__Exercise__:
For the records that follow, please set down exactly the lines between the one holding "Se 8.584 -8.315 -1.821" and the one holding "Se 4.455 -8.259 4.219", inclusive, and only those.

[[ Exercise data, beginning ]]

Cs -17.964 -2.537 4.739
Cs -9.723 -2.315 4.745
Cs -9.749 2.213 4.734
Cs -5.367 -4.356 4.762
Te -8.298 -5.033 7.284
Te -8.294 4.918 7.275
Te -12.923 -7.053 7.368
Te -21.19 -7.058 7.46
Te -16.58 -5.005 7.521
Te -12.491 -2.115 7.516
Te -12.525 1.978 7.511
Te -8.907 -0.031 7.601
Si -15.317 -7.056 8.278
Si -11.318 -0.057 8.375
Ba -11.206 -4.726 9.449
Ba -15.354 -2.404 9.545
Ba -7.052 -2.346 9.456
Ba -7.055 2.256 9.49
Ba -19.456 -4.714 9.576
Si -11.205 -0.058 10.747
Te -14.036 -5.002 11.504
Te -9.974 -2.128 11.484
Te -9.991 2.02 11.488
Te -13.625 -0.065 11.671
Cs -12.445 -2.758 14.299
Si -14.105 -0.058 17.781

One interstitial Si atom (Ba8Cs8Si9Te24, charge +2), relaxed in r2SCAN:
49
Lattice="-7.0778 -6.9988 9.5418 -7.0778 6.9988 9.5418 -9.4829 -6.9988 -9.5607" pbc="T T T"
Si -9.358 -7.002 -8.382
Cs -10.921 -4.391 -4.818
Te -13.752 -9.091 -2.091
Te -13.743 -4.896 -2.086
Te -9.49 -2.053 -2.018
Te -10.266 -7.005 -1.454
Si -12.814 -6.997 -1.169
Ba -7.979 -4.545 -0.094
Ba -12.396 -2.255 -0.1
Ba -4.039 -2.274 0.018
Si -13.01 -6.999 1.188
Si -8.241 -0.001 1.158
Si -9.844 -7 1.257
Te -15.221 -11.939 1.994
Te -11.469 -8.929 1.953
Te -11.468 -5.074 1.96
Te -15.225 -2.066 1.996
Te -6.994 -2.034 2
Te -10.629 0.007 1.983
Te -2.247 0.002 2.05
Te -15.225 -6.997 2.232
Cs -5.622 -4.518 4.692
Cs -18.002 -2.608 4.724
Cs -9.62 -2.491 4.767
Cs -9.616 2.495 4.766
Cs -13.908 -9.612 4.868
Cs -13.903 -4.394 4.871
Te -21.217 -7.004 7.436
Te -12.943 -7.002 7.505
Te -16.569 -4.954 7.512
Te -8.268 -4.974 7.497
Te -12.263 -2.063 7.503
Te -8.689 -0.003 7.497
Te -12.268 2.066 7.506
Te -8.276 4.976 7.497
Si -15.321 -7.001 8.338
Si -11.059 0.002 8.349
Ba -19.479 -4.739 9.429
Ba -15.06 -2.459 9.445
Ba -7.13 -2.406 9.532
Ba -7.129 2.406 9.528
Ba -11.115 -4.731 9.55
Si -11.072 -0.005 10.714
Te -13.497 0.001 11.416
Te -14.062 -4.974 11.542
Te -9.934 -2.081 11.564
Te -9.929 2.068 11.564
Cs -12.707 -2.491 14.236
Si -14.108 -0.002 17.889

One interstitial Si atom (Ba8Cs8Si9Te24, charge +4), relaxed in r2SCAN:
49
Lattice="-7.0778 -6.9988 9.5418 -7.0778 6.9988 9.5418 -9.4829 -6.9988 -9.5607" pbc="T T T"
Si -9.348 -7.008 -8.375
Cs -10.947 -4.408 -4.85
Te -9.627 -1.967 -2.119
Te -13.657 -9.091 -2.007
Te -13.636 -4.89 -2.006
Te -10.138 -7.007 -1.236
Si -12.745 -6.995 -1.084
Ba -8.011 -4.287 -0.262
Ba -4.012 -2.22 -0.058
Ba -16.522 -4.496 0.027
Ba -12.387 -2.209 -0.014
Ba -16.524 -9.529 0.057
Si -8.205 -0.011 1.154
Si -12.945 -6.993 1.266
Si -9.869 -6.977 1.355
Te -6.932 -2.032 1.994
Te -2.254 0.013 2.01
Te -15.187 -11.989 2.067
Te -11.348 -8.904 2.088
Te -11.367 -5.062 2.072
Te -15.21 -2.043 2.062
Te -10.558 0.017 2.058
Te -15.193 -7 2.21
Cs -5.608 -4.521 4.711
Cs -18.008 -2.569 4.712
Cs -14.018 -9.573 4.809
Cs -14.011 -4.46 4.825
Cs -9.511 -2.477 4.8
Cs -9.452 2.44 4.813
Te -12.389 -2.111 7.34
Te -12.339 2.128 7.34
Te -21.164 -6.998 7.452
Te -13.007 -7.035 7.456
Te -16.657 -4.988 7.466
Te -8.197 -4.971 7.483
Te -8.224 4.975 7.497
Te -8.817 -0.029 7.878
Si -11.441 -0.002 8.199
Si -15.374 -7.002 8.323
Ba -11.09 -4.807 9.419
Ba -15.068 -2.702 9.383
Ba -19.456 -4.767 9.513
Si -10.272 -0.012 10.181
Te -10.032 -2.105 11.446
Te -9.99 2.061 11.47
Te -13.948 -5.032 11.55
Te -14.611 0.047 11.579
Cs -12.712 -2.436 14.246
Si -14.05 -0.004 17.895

[[ Exercise data, end ]]
[[ Exercise data, beginning ]]

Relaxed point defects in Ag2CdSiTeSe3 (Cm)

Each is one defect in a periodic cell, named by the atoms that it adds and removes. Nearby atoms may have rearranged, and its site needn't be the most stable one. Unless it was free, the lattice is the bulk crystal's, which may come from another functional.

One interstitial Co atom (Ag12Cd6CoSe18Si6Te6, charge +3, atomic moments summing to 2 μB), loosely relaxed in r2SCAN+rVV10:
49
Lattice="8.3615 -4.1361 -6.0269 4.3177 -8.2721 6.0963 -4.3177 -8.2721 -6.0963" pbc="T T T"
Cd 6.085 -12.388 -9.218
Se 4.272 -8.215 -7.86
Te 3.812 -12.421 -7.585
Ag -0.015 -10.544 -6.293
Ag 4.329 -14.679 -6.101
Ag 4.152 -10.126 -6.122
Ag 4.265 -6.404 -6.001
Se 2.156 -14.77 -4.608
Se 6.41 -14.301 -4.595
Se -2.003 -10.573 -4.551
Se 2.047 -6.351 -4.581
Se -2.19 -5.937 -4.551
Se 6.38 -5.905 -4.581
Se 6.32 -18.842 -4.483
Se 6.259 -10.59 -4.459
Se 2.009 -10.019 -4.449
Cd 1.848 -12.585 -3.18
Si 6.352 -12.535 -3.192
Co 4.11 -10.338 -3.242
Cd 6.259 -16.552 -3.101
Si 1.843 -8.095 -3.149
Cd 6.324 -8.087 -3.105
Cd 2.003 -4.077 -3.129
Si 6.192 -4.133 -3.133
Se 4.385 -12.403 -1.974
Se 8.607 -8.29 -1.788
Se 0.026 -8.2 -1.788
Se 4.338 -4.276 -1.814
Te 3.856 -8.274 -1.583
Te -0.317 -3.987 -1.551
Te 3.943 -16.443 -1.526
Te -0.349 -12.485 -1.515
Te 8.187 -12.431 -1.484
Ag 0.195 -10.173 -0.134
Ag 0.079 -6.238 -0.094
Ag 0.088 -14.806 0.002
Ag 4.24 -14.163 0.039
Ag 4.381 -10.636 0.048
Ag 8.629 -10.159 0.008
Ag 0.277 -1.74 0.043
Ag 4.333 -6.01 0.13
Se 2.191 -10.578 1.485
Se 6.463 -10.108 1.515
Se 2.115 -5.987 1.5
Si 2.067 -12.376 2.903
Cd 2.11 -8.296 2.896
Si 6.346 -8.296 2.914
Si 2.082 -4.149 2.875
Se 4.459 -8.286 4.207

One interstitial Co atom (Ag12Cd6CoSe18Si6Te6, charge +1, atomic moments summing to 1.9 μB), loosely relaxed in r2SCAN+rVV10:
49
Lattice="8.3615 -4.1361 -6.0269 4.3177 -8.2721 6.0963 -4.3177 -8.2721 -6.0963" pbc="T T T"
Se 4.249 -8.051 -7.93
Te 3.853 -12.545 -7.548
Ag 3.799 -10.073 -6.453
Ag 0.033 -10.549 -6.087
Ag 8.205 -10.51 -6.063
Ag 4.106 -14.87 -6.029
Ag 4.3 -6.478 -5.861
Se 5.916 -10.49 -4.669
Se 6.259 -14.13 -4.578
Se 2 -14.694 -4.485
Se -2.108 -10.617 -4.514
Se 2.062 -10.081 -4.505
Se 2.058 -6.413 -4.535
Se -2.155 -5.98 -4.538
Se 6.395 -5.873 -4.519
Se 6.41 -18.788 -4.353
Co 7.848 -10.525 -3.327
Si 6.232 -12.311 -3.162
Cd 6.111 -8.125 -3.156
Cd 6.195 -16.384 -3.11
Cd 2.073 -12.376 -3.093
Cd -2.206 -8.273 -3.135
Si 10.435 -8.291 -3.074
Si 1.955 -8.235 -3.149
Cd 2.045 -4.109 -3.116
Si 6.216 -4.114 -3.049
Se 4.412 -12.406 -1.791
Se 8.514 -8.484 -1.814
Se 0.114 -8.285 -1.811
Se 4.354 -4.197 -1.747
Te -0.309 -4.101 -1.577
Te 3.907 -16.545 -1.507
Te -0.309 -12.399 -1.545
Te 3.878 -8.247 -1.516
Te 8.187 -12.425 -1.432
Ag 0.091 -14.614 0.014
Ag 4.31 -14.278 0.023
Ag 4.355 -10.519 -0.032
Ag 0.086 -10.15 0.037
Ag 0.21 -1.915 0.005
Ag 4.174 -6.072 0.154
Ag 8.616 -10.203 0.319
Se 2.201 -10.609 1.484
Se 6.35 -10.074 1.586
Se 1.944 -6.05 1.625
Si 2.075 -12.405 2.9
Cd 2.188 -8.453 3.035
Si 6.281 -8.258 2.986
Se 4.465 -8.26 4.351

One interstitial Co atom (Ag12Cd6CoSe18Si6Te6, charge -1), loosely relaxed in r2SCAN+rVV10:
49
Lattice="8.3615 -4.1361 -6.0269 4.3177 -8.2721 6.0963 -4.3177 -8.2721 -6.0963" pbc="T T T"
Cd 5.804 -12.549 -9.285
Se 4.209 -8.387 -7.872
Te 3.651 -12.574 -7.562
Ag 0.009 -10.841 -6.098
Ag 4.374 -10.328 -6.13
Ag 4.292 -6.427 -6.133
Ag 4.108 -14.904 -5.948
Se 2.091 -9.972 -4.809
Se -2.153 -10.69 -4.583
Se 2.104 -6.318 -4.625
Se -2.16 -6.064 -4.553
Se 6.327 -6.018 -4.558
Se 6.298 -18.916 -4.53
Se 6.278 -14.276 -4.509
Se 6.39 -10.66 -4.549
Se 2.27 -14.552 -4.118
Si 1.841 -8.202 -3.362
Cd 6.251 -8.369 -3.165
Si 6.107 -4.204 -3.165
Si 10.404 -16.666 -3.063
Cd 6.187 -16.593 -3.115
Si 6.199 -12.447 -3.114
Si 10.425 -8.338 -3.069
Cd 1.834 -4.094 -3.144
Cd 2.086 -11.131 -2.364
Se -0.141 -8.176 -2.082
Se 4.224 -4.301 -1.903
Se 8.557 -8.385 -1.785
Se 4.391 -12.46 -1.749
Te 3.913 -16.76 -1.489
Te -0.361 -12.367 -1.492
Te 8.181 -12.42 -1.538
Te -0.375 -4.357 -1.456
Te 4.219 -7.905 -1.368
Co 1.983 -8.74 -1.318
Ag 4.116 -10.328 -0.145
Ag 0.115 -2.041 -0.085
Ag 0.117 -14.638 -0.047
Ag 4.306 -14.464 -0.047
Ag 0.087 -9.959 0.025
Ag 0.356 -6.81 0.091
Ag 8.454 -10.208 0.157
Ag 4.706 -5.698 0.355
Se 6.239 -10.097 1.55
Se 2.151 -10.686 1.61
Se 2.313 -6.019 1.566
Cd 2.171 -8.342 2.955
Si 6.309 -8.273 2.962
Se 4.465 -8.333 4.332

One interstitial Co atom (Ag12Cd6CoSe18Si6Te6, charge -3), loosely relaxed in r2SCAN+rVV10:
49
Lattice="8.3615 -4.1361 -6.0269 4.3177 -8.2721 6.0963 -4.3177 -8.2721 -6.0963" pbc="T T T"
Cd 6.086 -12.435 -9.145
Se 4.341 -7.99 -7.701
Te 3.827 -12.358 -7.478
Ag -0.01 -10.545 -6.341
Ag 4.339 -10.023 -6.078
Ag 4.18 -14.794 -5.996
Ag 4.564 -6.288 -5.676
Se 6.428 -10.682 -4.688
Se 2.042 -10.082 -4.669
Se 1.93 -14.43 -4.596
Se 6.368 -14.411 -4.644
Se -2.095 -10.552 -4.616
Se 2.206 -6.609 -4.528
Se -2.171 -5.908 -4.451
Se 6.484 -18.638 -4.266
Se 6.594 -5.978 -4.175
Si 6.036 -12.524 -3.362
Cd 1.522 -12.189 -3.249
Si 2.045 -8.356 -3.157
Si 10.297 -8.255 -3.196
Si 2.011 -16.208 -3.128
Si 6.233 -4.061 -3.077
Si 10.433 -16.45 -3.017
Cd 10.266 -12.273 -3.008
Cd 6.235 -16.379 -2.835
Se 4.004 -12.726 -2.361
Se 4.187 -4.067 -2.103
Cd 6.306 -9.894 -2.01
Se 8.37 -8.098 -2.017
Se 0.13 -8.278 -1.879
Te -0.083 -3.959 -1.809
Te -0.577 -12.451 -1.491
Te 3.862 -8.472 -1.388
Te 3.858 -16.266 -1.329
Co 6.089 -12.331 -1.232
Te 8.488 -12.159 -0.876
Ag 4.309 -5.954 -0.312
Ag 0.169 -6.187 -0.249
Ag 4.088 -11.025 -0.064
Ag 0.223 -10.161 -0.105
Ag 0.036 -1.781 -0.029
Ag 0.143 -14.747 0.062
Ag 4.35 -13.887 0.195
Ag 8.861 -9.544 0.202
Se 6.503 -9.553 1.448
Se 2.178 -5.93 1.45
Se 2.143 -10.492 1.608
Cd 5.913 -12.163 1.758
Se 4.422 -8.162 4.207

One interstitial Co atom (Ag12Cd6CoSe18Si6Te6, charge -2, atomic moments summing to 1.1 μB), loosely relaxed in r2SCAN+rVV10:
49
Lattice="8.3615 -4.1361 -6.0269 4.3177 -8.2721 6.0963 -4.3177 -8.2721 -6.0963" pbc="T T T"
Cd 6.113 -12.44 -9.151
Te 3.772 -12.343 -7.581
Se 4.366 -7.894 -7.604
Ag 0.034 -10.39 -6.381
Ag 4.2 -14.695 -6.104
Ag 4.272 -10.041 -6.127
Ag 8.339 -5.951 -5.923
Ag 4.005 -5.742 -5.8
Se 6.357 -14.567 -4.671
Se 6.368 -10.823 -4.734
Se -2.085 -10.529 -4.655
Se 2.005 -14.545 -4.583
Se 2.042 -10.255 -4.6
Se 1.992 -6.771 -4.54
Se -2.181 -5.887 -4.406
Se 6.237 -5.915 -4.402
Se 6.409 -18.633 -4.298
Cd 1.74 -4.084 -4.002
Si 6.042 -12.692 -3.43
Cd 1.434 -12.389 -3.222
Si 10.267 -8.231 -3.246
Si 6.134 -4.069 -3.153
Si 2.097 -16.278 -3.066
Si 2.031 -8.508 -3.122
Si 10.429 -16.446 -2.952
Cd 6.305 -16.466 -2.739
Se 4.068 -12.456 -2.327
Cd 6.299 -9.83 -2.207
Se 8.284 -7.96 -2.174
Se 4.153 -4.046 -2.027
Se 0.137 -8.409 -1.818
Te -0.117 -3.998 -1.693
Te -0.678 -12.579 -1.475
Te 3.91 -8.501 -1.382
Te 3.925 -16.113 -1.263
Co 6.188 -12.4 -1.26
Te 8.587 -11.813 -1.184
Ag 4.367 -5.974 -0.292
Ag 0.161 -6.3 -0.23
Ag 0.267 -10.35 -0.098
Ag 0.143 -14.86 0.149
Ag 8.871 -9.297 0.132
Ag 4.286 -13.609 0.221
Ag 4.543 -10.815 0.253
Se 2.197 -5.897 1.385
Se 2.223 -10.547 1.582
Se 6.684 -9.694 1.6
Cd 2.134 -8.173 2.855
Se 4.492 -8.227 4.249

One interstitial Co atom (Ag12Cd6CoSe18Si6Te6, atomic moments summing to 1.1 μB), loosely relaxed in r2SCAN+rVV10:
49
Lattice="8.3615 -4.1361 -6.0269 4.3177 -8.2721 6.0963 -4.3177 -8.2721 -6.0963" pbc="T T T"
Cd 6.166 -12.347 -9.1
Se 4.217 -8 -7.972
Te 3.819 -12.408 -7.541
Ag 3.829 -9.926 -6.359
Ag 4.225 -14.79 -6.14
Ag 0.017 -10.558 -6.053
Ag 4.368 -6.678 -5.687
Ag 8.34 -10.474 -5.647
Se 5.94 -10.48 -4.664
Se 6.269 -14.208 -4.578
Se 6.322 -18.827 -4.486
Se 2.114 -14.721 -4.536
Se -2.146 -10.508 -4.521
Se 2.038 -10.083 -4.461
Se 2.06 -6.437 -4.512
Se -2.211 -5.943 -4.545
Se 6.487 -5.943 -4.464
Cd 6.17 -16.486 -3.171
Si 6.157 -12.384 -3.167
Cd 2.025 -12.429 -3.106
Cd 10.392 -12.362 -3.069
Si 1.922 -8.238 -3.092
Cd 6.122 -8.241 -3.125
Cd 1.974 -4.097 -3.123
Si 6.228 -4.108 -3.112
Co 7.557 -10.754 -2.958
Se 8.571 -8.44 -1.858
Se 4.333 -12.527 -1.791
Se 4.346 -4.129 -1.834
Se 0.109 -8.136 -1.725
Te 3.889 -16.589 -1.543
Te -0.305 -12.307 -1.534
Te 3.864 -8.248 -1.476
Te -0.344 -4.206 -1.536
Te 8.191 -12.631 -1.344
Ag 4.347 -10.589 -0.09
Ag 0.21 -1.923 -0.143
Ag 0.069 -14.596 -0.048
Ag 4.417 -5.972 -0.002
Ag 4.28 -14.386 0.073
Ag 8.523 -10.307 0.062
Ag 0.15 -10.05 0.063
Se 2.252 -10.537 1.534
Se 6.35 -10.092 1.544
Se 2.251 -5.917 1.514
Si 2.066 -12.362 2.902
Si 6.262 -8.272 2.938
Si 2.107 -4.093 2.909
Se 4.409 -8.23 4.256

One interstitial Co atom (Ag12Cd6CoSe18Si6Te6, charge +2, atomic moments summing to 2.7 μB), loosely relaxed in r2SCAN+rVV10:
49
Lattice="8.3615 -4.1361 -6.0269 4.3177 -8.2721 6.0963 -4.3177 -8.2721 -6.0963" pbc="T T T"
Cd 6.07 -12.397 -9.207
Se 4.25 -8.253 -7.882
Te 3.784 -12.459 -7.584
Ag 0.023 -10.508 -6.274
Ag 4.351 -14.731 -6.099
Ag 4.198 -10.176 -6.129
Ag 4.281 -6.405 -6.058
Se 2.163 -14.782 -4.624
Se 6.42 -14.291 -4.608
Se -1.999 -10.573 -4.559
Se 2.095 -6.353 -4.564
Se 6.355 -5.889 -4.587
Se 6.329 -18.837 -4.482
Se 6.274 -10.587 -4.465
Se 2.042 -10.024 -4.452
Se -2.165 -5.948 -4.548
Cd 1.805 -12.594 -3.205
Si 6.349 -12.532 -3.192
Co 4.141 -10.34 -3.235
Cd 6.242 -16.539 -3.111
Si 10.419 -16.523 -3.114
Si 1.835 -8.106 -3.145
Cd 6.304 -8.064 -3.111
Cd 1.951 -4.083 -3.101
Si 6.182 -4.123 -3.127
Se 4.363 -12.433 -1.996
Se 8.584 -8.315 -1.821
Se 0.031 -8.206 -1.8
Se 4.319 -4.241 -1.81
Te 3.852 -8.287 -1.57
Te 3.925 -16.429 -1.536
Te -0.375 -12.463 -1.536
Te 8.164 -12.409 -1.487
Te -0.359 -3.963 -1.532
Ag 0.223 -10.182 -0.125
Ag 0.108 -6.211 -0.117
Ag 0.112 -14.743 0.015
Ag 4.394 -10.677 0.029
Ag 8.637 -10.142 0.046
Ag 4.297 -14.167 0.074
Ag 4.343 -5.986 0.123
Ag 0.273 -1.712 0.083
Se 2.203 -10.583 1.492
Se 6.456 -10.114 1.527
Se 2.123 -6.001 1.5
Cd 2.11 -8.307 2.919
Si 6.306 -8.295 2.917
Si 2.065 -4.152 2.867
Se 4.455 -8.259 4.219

[[ Exercise data, end ]]

__Finished exercise__:
Se 8.584 -8.315 -1.821
Se 0.031 -8.206 -1.8
Se 4.319 -4.241 -1.81
Te 3.852 -8.287 -1.57
Te 3.925 -16.429 -1.536
Te -0.375 -12.463 -1.536
Te 8.164 -12.409 -1.487
Te -0.359 -3.963 -1.532
Ag 0.223 -10.182 -0.125
Ag 0.108 -6.211 -0.117
Ag 0.112 -14.743 0.015
Ag 4.394 -10.677 0.029
Ag 8.637 -10.142 0.046
Ag 4.297 -14.167 0.074
Ag 4.343 -5.986 0.123
Ag 0.273 -1.712 0.083
Se 2.203 -10.583 1.492
Se 6.456 -10.114 1.527
Se 2.123 -6.001 1.5
Cd 2.11 -8.307 2.919
Si 6.306 -8.295 2.917
Si 2.065 -4.152 2.867
Se 4.455 -8.259 4.219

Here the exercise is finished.